Exercise prompt - The reply to the records below should contain exactly the lines from the line with "[mBEEF] CaCuSb in" through the line with "[DFT-HSE06] TaFeSi in", and nothing besides.

Available records -
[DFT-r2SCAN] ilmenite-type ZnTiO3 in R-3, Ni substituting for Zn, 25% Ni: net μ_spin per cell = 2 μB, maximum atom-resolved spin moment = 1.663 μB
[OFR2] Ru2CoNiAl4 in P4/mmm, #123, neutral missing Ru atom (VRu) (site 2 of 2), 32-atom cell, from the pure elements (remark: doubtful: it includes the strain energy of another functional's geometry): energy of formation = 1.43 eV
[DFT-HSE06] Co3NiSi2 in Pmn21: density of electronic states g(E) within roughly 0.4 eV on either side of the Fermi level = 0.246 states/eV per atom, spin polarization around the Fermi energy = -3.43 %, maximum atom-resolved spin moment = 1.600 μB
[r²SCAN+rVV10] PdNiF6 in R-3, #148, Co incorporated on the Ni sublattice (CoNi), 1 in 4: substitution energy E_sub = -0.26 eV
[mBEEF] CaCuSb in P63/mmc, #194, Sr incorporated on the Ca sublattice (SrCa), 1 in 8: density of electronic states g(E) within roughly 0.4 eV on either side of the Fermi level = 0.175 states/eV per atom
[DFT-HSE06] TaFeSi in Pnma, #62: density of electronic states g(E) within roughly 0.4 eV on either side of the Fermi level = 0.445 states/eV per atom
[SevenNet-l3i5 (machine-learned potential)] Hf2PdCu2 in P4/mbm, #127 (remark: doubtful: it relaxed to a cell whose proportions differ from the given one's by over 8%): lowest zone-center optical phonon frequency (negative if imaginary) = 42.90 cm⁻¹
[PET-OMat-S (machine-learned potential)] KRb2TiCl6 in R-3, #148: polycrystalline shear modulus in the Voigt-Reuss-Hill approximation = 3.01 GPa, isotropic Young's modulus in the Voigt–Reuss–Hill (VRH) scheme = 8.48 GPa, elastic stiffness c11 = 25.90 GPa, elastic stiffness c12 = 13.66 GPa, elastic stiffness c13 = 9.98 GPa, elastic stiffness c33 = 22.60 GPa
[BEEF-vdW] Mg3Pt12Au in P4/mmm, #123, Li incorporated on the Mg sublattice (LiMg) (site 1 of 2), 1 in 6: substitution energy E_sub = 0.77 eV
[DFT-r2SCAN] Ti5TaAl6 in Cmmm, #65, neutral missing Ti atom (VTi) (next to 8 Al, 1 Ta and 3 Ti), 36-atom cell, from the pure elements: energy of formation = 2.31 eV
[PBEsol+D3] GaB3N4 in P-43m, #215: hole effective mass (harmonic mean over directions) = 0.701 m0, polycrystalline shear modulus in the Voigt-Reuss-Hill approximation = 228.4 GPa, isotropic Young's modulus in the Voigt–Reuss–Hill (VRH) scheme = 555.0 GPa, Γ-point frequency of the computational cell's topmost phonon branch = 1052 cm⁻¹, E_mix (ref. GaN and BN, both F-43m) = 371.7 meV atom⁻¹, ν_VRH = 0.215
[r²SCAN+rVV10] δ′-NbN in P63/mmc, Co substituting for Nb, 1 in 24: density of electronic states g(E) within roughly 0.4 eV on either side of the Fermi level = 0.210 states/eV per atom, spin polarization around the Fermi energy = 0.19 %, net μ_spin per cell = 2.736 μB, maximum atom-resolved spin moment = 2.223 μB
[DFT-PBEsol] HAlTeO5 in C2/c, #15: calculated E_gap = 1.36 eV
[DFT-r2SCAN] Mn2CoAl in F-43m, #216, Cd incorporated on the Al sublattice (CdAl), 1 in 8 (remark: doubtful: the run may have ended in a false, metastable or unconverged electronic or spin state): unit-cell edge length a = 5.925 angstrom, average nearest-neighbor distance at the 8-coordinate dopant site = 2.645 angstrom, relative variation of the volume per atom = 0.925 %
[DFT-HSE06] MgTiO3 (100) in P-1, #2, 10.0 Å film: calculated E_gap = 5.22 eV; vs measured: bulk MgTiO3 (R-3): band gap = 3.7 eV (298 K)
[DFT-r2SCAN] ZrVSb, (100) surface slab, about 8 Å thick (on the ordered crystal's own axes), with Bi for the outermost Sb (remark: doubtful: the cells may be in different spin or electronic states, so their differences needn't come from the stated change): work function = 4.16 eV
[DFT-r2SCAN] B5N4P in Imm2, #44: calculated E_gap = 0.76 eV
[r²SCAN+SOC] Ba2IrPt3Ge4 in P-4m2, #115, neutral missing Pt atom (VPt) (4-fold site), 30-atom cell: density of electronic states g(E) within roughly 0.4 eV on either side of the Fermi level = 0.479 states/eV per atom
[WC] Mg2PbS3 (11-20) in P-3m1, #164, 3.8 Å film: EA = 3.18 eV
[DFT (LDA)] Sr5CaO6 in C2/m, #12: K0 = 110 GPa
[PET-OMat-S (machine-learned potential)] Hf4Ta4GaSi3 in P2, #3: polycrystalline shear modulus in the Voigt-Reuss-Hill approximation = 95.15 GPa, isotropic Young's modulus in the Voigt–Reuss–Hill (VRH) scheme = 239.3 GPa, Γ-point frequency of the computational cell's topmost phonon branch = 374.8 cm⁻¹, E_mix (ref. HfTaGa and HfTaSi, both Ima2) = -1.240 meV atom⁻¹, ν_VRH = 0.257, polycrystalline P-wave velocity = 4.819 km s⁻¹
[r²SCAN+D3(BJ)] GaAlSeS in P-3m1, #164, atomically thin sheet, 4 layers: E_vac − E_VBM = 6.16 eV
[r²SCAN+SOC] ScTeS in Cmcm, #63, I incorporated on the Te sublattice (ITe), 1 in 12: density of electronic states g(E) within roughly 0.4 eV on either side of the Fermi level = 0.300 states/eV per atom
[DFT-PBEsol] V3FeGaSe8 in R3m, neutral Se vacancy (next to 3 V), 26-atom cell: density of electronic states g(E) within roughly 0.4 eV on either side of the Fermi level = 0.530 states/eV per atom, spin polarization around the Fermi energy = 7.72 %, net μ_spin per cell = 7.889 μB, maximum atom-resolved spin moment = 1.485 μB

Problem solution -
[mBEEF] CaCuSb in P63/mmc, #194, Sr incorporated on the Ca sublattice (SrCa), 1 in 8: density of electronic states g(E) within roughly 0.4 eV on either side of the Fermi level = 0.175 states/eV per atom
[DFT-HSE06] TaFeSi in Pnma, #62: density of electronic states g(E) within roughly 0.4 eV on either side of the Fermi level = 0.445 states/eV per atom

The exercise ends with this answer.